**Problem to solve:**
Show each line from the listing that includes the word "hypothetical".

━━━━━━━━━━━━━━━━

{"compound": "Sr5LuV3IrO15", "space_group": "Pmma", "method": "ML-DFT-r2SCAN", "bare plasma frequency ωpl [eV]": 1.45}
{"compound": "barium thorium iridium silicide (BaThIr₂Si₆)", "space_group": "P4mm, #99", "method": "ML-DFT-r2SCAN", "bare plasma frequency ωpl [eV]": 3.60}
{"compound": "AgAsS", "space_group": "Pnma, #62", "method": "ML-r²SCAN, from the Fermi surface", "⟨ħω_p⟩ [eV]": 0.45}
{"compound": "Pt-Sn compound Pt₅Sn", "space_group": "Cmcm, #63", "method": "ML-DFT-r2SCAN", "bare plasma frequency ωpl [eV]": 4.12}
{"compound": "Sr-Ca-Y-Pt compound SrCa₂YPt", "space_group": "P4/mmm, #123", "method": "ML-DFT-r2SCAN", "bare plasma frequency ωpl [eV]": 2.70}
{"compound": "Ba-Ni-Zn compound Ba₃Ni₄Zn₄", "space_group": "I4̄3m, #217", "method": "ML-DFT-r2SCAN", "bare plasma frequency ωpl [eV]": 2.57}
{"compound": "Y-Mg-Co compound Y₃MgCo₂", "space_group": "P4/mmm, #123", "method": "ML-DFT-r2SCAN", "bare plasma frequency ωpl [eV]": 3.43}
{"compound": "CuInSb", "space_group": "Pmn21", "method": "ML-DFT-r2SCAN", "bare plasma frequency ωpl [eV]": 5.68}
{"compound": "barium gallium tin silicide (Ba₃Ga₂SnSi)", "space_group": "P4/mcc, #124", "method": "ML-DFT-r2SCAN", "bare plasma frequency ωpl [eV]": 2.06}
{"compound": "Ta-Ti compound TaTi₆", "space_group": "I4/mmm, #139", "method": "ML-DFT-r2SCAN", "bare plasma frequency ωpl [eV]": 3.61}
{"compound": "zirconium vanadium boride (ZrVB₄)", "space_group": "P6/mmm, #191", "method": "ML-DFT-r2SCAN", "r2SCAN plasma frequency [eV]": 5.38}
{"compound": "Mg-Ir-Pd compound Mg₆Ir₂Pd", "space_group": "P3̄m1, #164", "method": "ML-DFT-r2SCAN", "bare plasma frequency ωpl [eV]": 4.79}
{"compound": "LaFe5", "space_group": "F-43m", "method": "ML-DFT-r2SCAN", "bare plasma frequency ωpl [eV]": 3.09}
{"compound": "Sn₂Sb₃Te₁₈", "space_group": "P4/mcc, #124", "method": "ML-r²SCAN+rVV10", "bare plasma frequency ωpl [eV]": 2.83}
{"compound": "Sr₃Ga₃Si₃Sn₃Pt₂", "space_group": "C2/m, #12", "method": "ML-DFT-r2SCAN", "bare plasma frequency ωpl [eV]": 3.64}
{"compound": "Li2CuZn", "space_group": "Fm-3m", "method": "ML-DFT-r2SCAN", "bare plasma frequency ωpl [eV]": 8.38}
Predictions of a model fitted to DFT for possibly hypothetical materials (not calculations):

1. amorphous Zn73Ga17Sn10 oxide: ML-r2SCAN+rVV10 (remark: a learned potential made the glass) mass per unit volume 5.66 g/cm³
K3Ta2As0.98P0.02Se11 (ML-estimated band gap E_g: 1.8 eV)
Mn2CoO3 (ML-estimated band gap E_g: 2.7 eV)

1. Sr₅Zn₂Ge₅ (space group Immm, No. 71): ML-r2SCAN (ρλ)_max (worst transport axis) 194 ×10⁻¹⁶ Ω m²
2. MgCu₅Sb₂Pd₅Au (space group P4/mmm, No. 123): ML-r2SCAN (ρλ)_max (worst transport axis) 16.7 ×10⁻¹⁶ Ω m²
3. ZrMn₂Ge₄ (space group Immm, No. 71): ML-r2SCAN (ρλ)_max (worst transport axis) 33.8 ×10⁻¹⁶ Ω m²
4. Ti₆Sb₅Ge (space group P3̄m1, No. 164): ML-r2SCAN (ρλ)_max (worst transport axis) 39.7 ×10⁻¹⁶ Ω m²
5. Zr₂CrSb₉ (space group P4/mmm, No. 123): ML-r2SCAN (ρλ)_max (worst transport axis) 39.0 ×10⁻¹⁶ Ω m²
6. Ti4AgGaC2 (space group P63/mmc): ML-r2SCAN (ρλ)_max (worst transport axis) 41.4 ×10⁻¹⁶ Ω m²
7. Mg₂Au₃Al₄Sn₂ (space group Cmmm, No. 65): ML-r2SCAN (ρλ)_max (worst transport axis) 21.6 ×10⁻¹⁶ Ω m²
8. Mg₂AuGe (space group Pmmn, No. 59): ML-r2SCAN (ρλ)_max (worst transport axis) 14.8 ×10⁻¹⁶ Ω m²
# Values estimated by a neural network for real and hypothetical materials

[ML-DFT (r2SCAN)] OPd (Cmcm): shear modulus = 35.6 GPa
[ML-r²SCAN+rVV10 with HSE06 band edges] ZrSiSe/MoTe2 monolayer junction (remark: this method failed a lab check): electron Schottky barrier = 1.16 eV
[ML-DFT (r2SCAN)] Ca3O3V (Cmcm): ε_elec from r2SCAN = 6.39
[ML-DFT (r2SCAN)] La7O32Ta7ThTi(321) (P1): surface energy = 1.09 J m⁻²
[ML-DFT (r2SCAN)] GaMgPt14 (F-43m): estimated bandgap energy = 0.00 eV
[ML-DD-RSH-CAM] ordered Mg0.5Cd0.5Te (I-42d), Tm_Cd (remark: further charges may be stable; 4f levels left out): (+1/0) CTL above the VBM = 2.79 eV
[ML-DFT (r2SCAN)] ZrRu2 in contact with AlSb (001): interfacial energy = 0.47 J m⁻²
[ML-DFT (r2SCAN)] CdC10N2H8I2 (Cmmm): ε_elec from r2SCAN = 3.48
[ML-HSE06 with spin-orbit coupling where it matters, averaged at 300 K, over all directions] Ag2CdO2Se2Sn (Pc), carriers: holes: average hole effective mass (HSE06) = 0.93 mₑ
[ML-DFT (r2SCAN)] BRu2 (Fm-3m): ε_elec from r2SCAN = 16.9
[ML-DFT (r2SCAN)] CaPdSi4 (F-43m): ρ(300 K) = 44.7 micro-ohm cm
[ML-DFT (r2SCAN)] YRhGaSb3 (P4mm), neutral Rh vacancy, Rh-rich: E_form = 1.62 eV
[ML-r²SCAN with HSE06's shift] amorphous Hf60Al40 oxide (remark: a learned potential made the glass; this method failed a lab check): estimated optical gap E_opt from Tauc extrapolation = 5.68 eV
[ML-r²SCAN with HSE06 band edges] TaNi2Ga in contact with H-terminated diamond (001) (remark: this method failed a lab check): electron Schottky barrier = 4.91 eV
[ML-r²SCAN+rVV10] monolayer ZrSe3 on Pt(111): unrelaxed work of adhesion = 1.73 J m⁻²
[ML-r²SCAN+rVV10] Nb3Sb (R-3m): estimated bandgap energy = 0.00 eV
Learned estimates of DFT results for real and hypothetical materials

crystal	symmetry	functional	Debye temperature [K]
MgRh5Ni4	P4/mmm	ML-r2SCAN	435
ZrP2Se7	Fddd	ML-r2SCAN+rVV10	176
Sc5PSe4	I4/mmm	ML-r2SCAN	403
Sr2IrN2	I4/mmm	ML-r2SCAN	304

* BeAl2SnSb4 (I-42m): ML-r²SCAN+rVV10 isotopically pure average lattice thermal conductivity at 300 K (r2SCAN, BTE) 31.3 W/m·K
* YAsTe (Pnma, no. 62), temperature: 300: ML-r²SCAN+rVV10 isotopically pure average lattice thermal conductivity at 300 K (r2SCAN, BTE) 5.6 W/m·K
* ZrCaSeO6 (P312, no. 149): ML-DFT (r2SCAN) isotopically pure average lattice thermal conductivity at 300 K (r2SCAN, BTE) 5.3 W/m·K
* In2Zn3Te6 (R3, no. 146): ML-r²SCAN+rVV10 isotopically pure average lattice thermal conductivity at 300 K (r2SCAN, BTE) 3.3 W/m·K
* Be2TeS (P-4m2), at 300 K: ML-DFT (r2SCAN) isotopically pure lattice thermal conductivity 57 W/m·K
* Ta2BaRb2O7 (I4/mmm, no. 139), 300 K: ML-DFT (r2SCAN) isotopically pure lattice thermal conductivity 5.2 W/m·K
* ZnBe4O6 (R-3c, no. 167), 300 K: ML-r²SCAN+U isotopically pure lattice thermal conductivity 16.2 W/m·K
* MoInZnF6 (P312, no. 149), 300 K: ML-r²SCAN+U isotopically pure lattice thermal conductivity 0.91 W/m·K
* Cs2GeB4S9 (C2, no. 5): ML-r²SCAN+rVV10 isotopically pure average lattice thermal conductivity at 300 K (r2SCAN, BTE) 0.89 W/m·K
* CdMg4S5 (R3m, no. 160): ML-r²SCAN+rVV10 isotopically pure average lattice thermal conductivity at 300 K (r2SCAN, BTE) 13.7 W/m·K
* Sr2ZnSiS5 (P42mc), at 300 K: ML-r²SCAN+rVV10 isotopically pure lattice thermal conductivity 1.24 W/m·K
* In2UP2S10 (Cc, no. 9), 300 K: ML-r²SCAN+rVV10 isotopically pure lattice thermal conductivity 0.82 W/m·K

━━━━━━━━━━━━━━━━

**Answer to this exercise:**
Predictions of a model fitted to DFT for possibly hypothetical materials (not calculations):
# Values estimated by a neural network for real and hypothetical materials
Learned estimates of DFT results for real and hypothetical materials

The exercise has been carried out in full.